Problem details:
Lift out all lines below that contain "strain".
━━ Information shown
Computed values

With r²SCAN, by a search for non-collinear orders, we obtain for trigonal FePd<sub>2</sub>Al<sub>3</sub> [P-3m1, trigonal] a net magnetisation with non-collinear spins allowed of 0.00 μB per formula unit.

Calculations on hexagonal LiCo<sub>6</sub>P<sub>4</sub> [P-6m2, hexagonal] with r2SCAN yield an incompressibility of 211 GPa.

With r2SCAN, we obtain for TaW4C5 [Amm2] a shear modulus of elasticity of 258 GPa and an elastic modulus (E) of 631 GPa.

Calculations on orthorhombic Y<sub>2</sub>CoRu<sub>2</sub> [Cmce, orthorhombic] with r2SCAN yield a shear modulus of elasticity of 25 GPa and an elastic modulus (E) of 70 GPa.

With r²SCAN+rVV10, we obtain for tetragonal InGe<sub>2</sub>Sb [I-42d, tetragonal] a net magnetization of 0.0 μB per atom.

Calculations on tetragonal magnesium selenide [I4/mcm, tetragonal] with HSE06 yield a theoretical minimum direct energy gap of 3.08 eV and a theoretical E<sub>g</sub>^SOC of 2.91 eV. Experiment gives MgSe (zinc blende, F-43m) a band gap of 4.05 eV (300 K).

Calculations on cubic Ti<sub>5</sub>Cu<sub>8</sub>Zn<sub>3</sub> [Pm-3m, cubic] with PBEsol yield an average volume per atom of 13 Å³/atom.

With r2SCAN, we obtain for monoclinic SrCuZnF<sub>7</sub> [P2<sub>1</sub>/c, monoclinic] a mass per unit volume of 4.49 g/cm^3, a formation energy ΔE<sub>cp</sub> relative to the most competing phases of -10 meV atom⁻¹ and a cohesive energy (E<sub>coh</sub>) of 4.06 eV/atom.

Calculations on monoclinic Pb<sub>2</sub>ScOsO<sub>6</sub>(10-1) [C2/m, monoclinic] with r2SCAN yield a surface formation energy of 1.0 J m-2.

Calculations on monoclinic Ca<sub>3</sub>Ag<sub>4</sub>Au<sub>3</sub> [P2<sub>1</sub>/m, monoclinic] with r2SCAN yield an average volume per atom of 22 Å³/atom.

Calculations on Y4Zr4O5N4I6 [I-4m2] with r²SCAN+rVV10 yield a heat of formation of -2.5 eV/atom.

Calculations on cubic titanium arsenide [Fm-3m, cubic] with r²SCAN+rVV10 yield a heat of formation of -1.0 eV/atom. Experiment gives TiAs (P63/mmc) a formation enthalpy of -35.8 kcal/mol (298 K).

Calculations on Heusler Co<sub>2</sub>FeSi with r2SCAN yield an average volume per atom of 11 Å³/atom.

With r2SCAN, we obtain for cubic Zr<sub>2</sub>MnRu [Fm-3m, cubic] a shear modulus of elasticity of 46 GPa and an elastic modulus (E) of 121 GPa.

Calculations on C14 TiMn<sub>2</sub> (double counting: fixed, kelvin: 600) with PBEsol+DMFT at 600 K with a fixed double counting, paramagnetic yield a DMFT gap in the paramagnetic phase of 0.0 eV, a m*/m<sub>band</sub> (DMFT) of 2.00, a DMFT electronic specific heat coefficient per formula unit of 25.6 mJ/(mol K²), a long-time local moment from DMFT of 1.00 Bohr magnetons and a DMFT local moment μ<sub>loc</sub> (instantaneous) of 2.33 Bohr magnetons.

Calculations on tetragonal Sc<sub>2</sub>MoN [P4/nmm, tetragonal] (compare: mixture) with BEEF-vdW yield an energy of formation ΔE<sub>f</sub> at the BEEF-vdW level of -0.941 eV/atom, a Bayesian error estimate for the energy of formation (BEEF-vdW) of 0.160 eV/atom, an uncertainty in the energy above the competing-phase mixture of 35 meV atom⁻¹ and a fraction of ensemble samples in which its formation from the competing phases is energetically favourable of 33 %.

Calculations on Lu2In3P5 [Cmc21] with r²SCAN+rVV10 yield an average volume per atom of 27 Å³/atom.

Calculations on monoclinic BaNiTe<sub>3</sub> [C2/m, monoclinic] with r2SCAN yield a mass per unit volume of 6.19 g/cm^3, a formation energy ΔE<sub>cp</sub> relative to the most competing phases of 58 meV atom⁻¹, a cohesive energy (E<sub>coh</sub>) of 3.63 eV/atom and a D(E<sub>F</sub>) of 0.27 per eV per atom.

Calculations on monoclinic titanium borate [C2/c, monoclinic] with r2SCAN yield a highest magnetic moment on any atom of 0.74 Bohr magnetons, a magnetization of 0.25 T and a ferromagnetic stabilization energy relative to the lowest competing magnetic order of 3 meV per magnetic atom.

With r²SCAN+U, we obtain for FeAlO3 [C2/m] a shear modulus of elasticity of 75 GPa and an elastic modulus (E) of 195 GPa.

Calculations on tetragonal Mo<sub>3</sub>Bi [I4/mmm, tetragonal] with r²SCAN+rVV10 yield a mass per unit volume of 10.47 g/cm^3, a formation energy ΔE<sub>cp</sub> relative to the most competing phases of 37 meV atom⁻¹, a cohesive energy (E<sub>coh</sub>) of 5.10 eV/atom and a D(E<sub>F</sub>) of 0.53 per eV per atom.

Calculations on Zn2MoSiN4 [P63/mmc] with r2SCAN yield an average volume per atom of 10 Å³/atom.

Calculations on orthorhombic YIn<sub>3</sub>N<sub>4</sub> [Pbam, orthorhombic] with r2SCAN yield a net magnetization of 0.0 μB per atom.

Calculations on HfNbNi2 [P21/m] with r2SCAN yield a net magnetization of 0.0 μB per atom.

MACE-MPA-0+D3(BJ) (machine-learned potential) predicts that rhombohedral Ga2SeS (No. 160) (ordering with R3m symmetry, 50% of pairs unlike) has an energy per atom referenced to the P2/m atomic arrangement of -0.310 meV atom⁻¹.
vdW-DF2 predicts that B4N3P (Amm2) has a GH of 229.4 GPa, an isotropic Young's modulus in the Voigt–Reuss–Hill (VRH) scheme of 527.2 GPa, a Hill-averaged Poisson ratio of 0.149, an empirically estimated Vickers hardness of 34.64 GPa and a longitudinal wave velocity of the polycrystalline aggregate of 13.29 km s⁻¹.
PBEsol gives InCuO (P21/m) (at 3 GPa) a DOS near EF (about ±0.4 eV) of 0.184 states/eV per atom.
MACE-MPA-0 (machine-learned potential) gives orthorhombic DyRu2BP (No. 63) a min. optical phonon freq. at Γ (imag. as negative) of 82.67 1/cm.
r2SCAN predicts that monoclinic SnHg5S3TeSe2 (No. 8) (remark: doubtful) has a formation energy from the elements of -0.17 eV per atom.
HSE06 gives In2Al2NSb3 (Pmm2) a computed band gap of 0.00 eV.
HSE06 gives Ti2RuNiBi2 (I-42d) (-0.8% biaxial strain in the (001) plane) an ε⊥ (normal to the (001) plane) of 0.717 %.
r2SCAN gives Ti7Ni (Im-3m) a Hill-averaged Poisson ratio of 0.377, a longitudinal wave velocity of the polycrystalline aggregate of 5.666 km s⁻¹, a polycrystalline transverse sound velocity of 2.518 km s⁻¹ and a Debye characteristic temperature from elastic data of 335.5 K.
LDA predicts that a nanosheet of HfSn3Se8 has a computed band gap of 0.00 eV.
PBEsol gives trigonal Mg3Zn3Se5Te (No. 156) a unit cell dimension a of 4.145 angstrom, a c lattice constant of 20.33 angstrom, a ρ_calc of 4.346 g/cm³ and a nearest-neighbor distance averaged over all atoms of 2.505 angstrom.
PBEsol predicts that tetragonal Ti2Zr2O (No. 123) (biaxial ε∥ = +1.6%, (110) plane) has a R(589 nm) of 61.36 %, a 589 nm refractive index of 3.106, an extinction coefficient at 589 nm of 3.910, a 193 nm refractive index of 1.033 and an extinction coefficient at 193 nm of 1.888.
r2SCAN gives tetragonal RhPdP (No. 129) a cell volume per atom of 14.4 A^3/atom.
LDA gives cubic CO2 (No. 205) (0.5 GPa) a computed band gap of 7.27 eV.
HSE06 gives orthorhombic Hf2TaSi2Ge (No. 65) a DOS near EF (about ±0.2 eV) of 0.385 states/eV per atom.
HSE06 predicts that monoclinic SrCaMg4O6 (No. 12) (biaxial ε∥ = +0.5%, (001) plane) has a computed direct band gap of 4.942 eV, a strain-induced change in total energy of 0.439 meV atom⁻¹ and a mean in-plane stress σ∥ (positive = tensile) of 1.426 GPa.
PBEsol predicts that trigonal Fe3CoPdMn (No. 156) (20 GPa) has a DOS near EF (about ±0.2 eV) of 1.274 states/eV per atom, a spin polarisation in the vicinity of the Fermi level of 1.00 % and a highest spin magnetic moment among all atomic sites of 2.240 Bohr magnetons.
PBEsol predicts that tetragonal ZrNbPd12Sb2 (No. 139) has a cell volume per atom of 15.6 A^3/atom.
PBEsol gives LuMn6Se8 (Fm-3m) (remark: not the ground state) a DOS near EF (about ±0.4 eV) of 0.894 states/eV per atom, a spin polarisation in the vicinity of the Fermi level of -64.01 % and a highest spin magnetic moment among all atomic sites of 3.918 Bohr magnetons.
HSE06 predicts that monoclinic Zn4Pd6SnPb (No. 12) has a cell volume per atom of 15.8 A^3/atom.
LDA gives tetragonal Ti2Nb3Ru5 (No. 123) (+4.5% shear deformation between [001] and [110]) a DOS near EF (about ±0.2 eV) of 0.944 states/eV per atom.
r2SCAN+rVV10 predicts that Cs2BiF6 (Fm-3m) (remark: doubtful: the average over energy may be far from the value at the Fermi level itself, and can even change the other way) has a DOS near EF (about ±0.2 eV) of 0.541 states/eV per atom.
revTPSS predicts that tetragonal TiRuFe2 (No. 123) (remark: not the ground state) has a DOS near EF (about ±0.2 eV) of 0.981 states/eV per atom, a mean Fermi speed of 3.026 10⁵ m/s, a spin polarisation in the vicinity of the Fermi level of -8.25 % and a highest spin magnetic moment among all atomic sites of 2.488 Bohr magnetons.
r2SCAN+D3(BJ) predicts that trigonal WReS4 (No. 164) has a computed band gap of 0.00 eV.
r2SCAN predicts that Al7P5Sb2 (R3m) has a hole effective mass (harmonic mean over directions) of 0.283 m_0.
━━━━
Task result:
HSE06 gives Ti2RuNiBi2 (I-42d) (-0.8% biaxial strain in the (001) plane) an ε⊥ (normal to the (001) plane) of 0.717 %.
HSE06 predicts that monoclinic SrCaMg4O6 (No. 12) (biaxial ε∥ = +0.5%, (001) plane) has a computed direct band gap of 4.942 eV, a strain-induced change in total energy of 0.439 meV atom⁻¹ and a mean in-plane stress σ∥ (positive = tensile) of 1.426 GPa.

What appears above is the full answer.